**REQUIREMENT**
Below are the entries. Transcribe exactly the lines from the one with "electrons per atom (filled shells, Co" through the one with "band centre from the valence band top (filled shells, N", ends included, and leave out all others.
*** Opening TASK DATA ***
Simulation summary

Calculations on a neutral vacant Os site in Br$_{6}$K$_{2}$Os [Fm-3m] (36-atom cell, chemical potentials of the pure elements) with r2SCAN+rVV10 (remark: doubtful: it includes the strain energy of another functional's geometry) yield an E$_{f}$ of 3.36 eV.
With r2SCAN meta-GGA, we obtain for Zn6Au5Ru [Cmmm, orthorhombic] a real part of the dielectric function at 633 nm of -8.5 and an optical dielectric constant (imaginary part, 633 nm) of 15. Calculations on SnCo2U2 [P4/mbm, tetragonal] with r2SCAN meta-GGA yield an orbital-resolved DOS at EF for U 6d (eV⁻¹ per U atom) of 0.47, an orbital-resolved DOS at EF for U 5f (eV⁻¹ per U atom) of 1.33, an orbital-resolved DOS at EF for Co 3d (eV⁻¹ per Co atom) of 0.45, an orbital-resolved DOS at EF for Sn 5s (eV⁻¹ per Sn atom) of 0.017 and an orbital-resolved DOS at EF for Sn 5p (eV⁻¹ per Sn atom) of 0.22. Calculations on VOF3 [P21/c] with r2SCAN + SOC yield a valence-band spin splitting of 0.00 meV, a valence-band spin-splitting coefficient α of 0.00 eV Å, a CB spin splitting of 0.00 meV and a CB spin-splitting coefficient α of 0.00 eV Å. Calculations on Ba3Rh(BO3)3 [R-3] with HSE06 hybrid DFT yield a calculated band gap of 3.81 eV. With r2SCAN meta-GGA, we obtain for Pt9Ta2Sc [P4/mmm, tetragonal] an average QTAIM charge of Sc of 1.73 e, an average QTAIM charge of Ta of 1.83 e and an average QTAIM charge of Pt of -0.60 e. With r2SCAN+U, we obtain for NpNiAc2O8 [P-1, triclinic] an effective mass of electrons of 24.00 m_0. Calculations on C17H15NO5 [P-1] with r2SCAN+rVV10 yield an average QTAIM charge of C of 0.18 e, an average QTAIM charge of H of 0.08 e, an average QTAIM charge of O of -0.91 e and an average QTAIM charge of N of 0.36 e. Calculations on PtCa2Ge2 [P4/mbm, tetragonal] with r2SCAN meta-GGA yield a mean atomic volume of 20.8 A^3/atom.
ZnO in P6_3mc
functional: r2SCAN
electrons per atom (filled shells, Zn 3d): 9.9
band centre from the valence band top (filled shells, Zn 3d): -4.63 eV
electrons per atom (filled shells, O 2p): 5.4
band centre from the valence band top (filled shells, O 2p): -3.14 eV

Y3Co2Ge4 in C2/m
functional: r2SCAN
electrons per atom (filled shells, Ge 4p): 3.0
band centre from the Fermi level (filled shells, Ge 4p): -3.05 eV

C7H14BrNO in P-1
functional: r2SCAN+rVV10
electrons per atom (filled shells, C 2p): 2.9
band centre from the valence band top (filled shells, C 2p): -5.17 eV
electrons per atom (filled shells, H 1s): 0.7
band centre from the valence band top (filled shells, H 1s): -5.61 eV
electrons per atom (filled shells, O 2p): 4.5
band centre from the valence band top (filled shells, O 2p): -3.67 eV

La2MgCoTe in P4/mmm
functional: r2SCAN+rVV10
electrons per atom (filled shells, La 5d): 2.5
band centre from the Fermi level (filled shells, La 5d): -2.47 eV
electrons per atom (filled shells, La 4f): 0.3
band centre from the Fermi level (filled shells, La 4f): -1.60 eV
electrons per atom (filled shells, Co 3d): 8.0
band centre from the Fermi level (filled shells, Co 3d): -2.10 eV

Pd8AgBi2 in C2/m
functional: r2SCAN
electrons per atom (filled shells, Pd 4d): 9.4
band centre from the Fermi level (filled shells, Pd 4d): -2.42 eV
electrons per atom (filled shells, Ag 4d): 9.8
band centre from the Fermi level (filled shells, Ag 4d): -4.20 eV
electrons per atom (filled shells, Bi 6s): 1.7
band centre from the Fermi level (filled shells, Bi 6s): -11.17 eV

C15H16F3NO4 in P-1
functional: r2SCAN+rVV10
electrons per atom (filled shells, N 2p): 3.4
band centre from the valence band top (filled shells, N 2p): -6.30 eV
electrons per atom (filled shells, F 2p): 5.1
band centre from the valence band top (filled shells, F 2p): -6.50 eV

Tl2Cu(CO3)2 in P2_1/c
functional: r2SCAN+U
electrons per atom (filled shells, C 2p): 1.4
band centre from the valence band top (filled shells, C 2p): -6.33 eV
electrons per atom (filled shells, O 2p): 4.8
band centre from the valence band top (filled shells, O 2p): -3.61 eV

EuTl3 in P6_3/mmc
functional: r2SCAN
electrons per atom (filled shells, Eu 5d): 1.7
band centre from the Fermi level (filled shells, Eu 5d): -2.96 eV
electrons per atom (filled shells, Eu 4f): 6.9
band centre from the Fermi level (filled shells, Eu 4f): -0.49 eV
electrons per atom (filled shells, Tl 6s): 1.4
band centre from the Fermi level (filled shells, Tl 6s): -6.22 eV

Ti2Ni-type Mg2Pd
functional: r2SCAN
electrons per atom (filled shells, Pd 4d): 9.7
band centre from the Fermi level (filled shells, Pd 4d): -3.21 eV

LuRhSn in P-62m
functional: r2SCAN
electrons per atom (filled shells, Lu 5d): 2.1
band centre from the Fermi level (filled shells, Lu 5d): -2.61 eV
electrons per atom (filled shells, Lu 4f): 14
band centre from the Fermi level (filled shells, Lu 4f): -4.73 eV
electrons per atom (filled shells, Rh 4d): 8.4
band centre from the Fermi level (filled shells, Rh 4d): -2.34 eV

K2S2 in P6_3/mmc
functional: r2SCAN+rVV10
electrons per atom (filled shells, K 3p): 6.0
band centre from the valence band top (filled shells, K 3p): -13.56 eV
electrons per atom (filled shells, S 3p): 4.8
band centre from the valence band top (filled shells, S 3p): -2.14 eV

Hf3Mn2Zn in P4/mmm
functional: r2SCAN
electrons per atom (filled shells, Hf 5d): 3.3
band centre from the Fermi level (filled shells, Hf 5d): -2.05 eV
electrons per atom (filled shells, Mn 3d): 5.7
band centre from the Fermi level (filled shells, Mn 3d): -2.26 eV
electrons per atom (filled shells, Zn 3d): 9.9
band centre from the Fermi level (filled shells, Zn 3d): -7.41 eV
*** Closing TASK DATA ***
**RESPONSE TO THE TASK**
electrons per atom (filled shells, Co 3d): 8.0
band centre from the Fermi level (filled shells, Co 3d): -2.10 eV

Pd8AgBi2 in C2/m
functional: r2SCAN
electrons per atom (filled shells, Pd 4d): 9.4
band centre from the Fermi level (filled shells, Pd 4d): -2.42 eV
electrons per atom (filled shells, Ag 4d): 9.8
band centre from the Fermi level (filled shells, Ag 4d): -4.20 eV
electrons per atom (filled shells, Bi 6s): 1.7
band centre from the Fermi level (filled shells, Bi 6s): -11.17 eV

C15H16F3NO4 in P-1
functional: r2SCAN+rVV10
electrons per atom (filled shells, N 2p): 3.4
band centre from the valence band top (filled shells, N 2p): -6.30 eV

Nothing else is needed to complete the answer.